— Task brief —
Among the lines below, copy exactly those from the one with "A: The transition level above valence band (+6/+5)" through the one with "Approximate values: calculated", counting both ends.

■ ■ ■ ■ ■ ■ ■

These calculated values have been blurred a little, so none is exact

Q: What does approximate hybrid DFT (HSE06) give for C on Ga's site next to Mg on Ga's site in wurtzite GaN (space group P63mc)?
A: The transition level above valence band (+1/0) is 0.91 eV.

Q: What does approximate hybrid DFT (HSE06) give for nitrogen at the oxygen position neighboring hydrogen at an interstitial site in hexagonal La$_{2}$O$_{3}$ (remark: the host may rearrange around N_O–H_i(+6); N_O–H_i(+6) may not be converged; N_O–H_i(+5) may not be converged)?
A: The transition level above valence band (+6/+5) is 0.72 eV.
Approximate values: calculated results with some random noise added.

Approximate PBE0 puts the binding energy (positive if they attract) (C_O(+2) + S_O(0) → C_O–S_O(+2)) for the C_O–S_O center in monoclinic Ga2O3 (remark: the host may rearrange around C_O(+2)) at about 0.35 eV.
The partition energy (inside InAs less inside GaSb) obtained with approximate HSE06 hybrid DFT for the InAs/GaSb(001) heterojunction with an interfacial Cu interstitial (at a coverage of 1.33 × 10¹⁴ atoms cm⁻²) is -0.17 eV.
System: the Ge_Zr–F_i center in monoclinic ZrO2 (#14) (remark: Ge_Zr–F_i can rearrange into a lower defect); functional: approximate r2SCAN meta-GGA; transition level above valence band (-1/-3): about 3.39 eV.
The entry for substitutional P on the N site at the Al0.25Ga0.75N/GaN(0001) interface (at a coverage of 2.85 × 10¹⁴ atoms cm⁻²) records the approximate HSE06 hybrid DFT partition energy (inside Al0.25Ga0.75N less inside GaN) as about 0.39 eV.
The approximate HSE06 hybrid DFT prediction for the binding energy (positive if they attract) (between neutral defects) of the As_N–F_N center in wurtzite GaN (#186) is about 1.6 eV.
The entry for migration of the Ar interstitial in cuprite Cu2O (q = 0) records the approximate r2SCAN meta-GGA migration barrier (in all three dimensions) as 0.3 eV.
Within the approximate r2SCAN meta-GGA approximation, the binding energy (positive if they attract) (In_Ga(0) + v_As(-1) → In_Ga–v_As(-1)) for the In_Ga–V_As center in zinc-blende GaAs (#216) (remark: v_As can rearrange into a lower defect) takes the value about 0.5 eV.
The approximate HSE06 hybrid DFT migration barrier (in all three dimensions) for migration of the Zr interstitial in 3C-SiC (q = +2) (remark: If the spin changes on the way, to 2 unpaired electrons, the barrier in r2SCAN could be as low as 1.84 eV) is about 2.1 eV.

■ ■ ■ ■ ■ ■ ■

— Completed task —
A: The transition level above valence band (+6/+5) is 0.72 eV.
Approximate values: calculated results with some random noise added.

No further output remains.